• [TASK DIRECTIONS]:
Reproduce, exactly and in full, only the lines below from the one containing "When a neutral N self-interstitial" through the one containing "When a neutral Te-site".

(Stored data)
Calculated properties

We ran GGA-PBEsol on a neutral Ti-on-Hf antisite (Ti_Hf) in Hf2ZrTiO8 (I-42m, #121) (24-atom supercell, referenced to the pure elements) (remark: doubtful) and found that its formation enthalpy is 1.64 eV.
When a neutral N self-interstitial (N_i) in Ti2HfCN2 (I4/mmm, #139) (30-atom supercell, referenced to the pure elements) is calculated with GGA-PBE, the formation enthalpy is 2.65 eV.
We ran GGA-PBEsol on a neutral Ba-site vacancy (V_Ba) (site 1 of 2) in 1:2 ordered perovskite barium magnesium niobium oxide (30-atom supercell, referenced to the pure elements) and found that its formation enthalpy is 9.36 eV.
When a neutral Te-site vacancy (V_Te) (site 2 of 7) in Bi2Sb4Se2Te7 (P1, #1) (30-atom supercell, referenced to the pure elements) is calculated with PBE+D3(BJ), the formation enthalpy is 1.62 eV.
When a neutral O-site vacancy (V_O) (next to 5 Mg and 1 Zn) in Mg2ZnO3 (I4/mmm, #139) ((001) biaxial strain ε = +0.75%, 30-atom cell, relative to the pure elements) is calculated with GGA-PBEsol, the formation enthalpy is 6.01 eV.
When a neutral N-site vacancy (V_N) in Zr4Al2CN (P-3m1, #164) (32-atom supercell, referenced to the pure elements) is calculated with GGA-PBEsol, the formation enthalpy is 4.90 eV.
We ran DFT-LDA on a neutral O-site vacancy (V_O) (next to 2 Si) in bridgmanite (magnesium metasilicate) (40-atom supercell, referenced to the pure elements) (remark: doubtful) and found that its formation enthalpy is 7.11 eV.
When neutral H in an interstitial position (H_i) in wurtzite aluminium nitride (48-atom supercell, Al-rich conditions) is calculated with WC (remark: doubtful: it includes the strain energy of another functional's geometry), the formation enthalpy is 2.71 eV.
We ran SCAN on a neutral O vacancy (site 2 of 4) in SnSiO4 (Pc) (24-atom cell, from the pure elements) (remark: doubtful: it includes the strain energy of another functional's geometry) and found that its formation enthalpy is 5.29 eV.
We ran GGA-PBEsol on a neutral Ti-site vacancy (V_Ti) in TiTaC2 (R-3m, #166) (28-atom supercell, referenced to the pure elements) and found that its formation enthalpy is 6.77 eV.
We ran optB88-vdW on a neutral Pb-on-S antisite (Pb_S) in SnPbSSe (R3m, #160) (28-atom supercell, referenced to the pure elements) (remark: doubtful: it includes the strain energy of another functional's geometry) and found that its formation enthalpy is 3.14 eV.
When a neutral K vacancy in K2TaNbO6 (Fm-3m) (40-atom cell, from the pure elements) is calculated with GGA-PBE (remark: doubtful: it includes the strain energy of another functional's geometry), the formation enthalpy is 4.31 eV.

Ti$_2$Te [P6$_3$/mmc]; r²SCAN; lowest optical phonon at the zone centre (negative if imaginary) 75.63 cm⁻¹
NbPt3 [Pm-3m], on the lattice of NbCo3; WC; density of states within about 0.2 eV of the Fermi level 0.954 states/eV per atom; mean Fermi velocity 3.569 10⁵ m/s
SnNi$_5$ [C2/m]; PET-OMat-S (machine-learned potential); bulk modulus 177 GPa
3C-SiC, biaxial ε$_∥$ = +1.5%, (111) plane; HSE; calculated smallest direct gap 5.570 eV [experimental value: unstrained SiC (3C, F-43m): smallest direct gap 6.0 eV (298 K)]
CaLaCoGa [F-43m]; HSEsol (remark: not the ground state); density of states within about 0.2 eV of the Fermi level 0.473 states/eV per atom; spin polarisation near the Fermi level 18.60 %; shear modulus (Hill average) 29.76 GPa; Young's modulus (Hill average) 74.24 GPa; elastic constant C11 75.38 GPa; elastic constant C12 35.73 GPa
ordered GeS$_{0.2}$Se$_{0.4}$Te$_{0.4}$ [Cm]; MGGAC; calculated band gap 0.50 eV
Mo2N [P-31m]; GGA-PBEsol; density of states within about 0.2 eV of the Fermi level 0.638 states/eV per atom
Y4ZrTiZn6 [C2/m]; GGA-PBEsol; lowest optical phonon at the zone centre (negative if imaginary) 54.26 cm⁻¹
Ta2VRh [P4/mmm]; AM05; density of states within about 0.2 eV of the Fermi level 0.854 states/eV per atom; mean Fermi velocity 3.400 10⁵ m/s
thortveitite-type Sc2Ge2O7 [C2/m], +1.5% biaxial strain in the (100) plane; MACE-MPA-0 (machine-learned potential); volume 13.0 Å³ per atom
AlHg$_2$CuTeS$_3$ [P1]; BEEF-vdW (remark: doubtful: the gap is so narrow that the bands may be inverted); mean electron effective mass 0.08 electron masses
Ga5P2As2Sb [Imm2]; GGA-PBEsol; volume 22.6 Å³ per atom
GeSi$_8$C [R3m]; AM05; density of states within about 0.2 eV of the Fermi level 0.080 states/eV per atom
Co2In3 [P-3m1]; GGA-PBEsol; volume 17.1 Å³ per atom
BiCa$_2$Br [R-3m]; HSE; lattice constant a 4.640 Å; lattice constant c 21.52 Å; density 4.580 g/cm³; mean distance to the nearest neighbour 3.174 Å; shortest distance from Bi to its first shell of neighbours 3.119 Å; longest distance from Bi to its first shell of neighbours 3.119 Å
ordered MnAl$_{0.5}$In$_{0.5}$ [P4/mmm]; MACE-MPA-0 (machine-learned potential) (remark: doubtful: it relaxed to a cell whose proportions differ from the given one's by over 8%); highest zone-centre vibration of the computed cell 263.2 cm⁻¹; energy of mixing from MnAl and MnIn in the P4/mmm structure 74.24 meV/atom
Zn$_5$BeSe$_6$ [P3m1]; HSE; volume 22.1 Å³ per atom
In$_5$N$_3$P$_2$ [R-3m]; r²SCAN; volume 15.7 Å³ per atom
YMg$_5$ [P4/mmm]; BEEF-vdW; volume 24.2 Å³ per atom
CuNi$_2$Co [P4/mmm]; GGA-PBEsol; volume 10.6 Å³ per atom
Zr$_3$Te [Pm-3m]; HSE (remark: doubtful: it includes the strain energy of another functional's geometry); formation energy -0.39 eV per atom
Ga3AlP2Sb2 [P3m1]; MACE-MPA-0 (machine-learned potential); volume 25.5 Å³ per atom
La5YSc2O12 [P1]; HSE; density 5.535 g/cm³; mean distance to the nearest neighbour 2.206 Å; lattice constant a 6.814 Å; lattice constant b 6.854 Å; lattice constant c 6.863 Å; mean distance from Y to its 6 nearest neighbours 2.313 Å
AuPdRhZr [Pmmm]; r²SCAN; density of states within about 0.2 eV of the Fermi level 0.188 states/eV per atom; mean Fermi velocity 3.849 10⁵ m/s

• [RESPONSE]:
When a neutral N self-interstitial (N_i) in Ti2HfCN2 (I4/mmm, #139) (30-atom supercell, referenced to the pure elements) is calculated with GGA-PBE, the formation enthalpy is 2.65 eV.
We ran GGA-PBEsol on a neutral Ba-site vacancy (V_Ba) (site 1 of 2) in 1:2 ordered perovskite barium magnesium niobium oxide (30-atom supercell, referenced to the pure elements) and found that its formation enthalpy is 9.36 eV.
When a neutral Te-site vacancy (V_Te) (site 2 of 7) in Bi2Sb4Se2Te7 (P1, #1) (30-atom supercell, referenced to the pure elements) is calculated with PBE+D3(BJ), the formation enthalpy is 1.62 eV.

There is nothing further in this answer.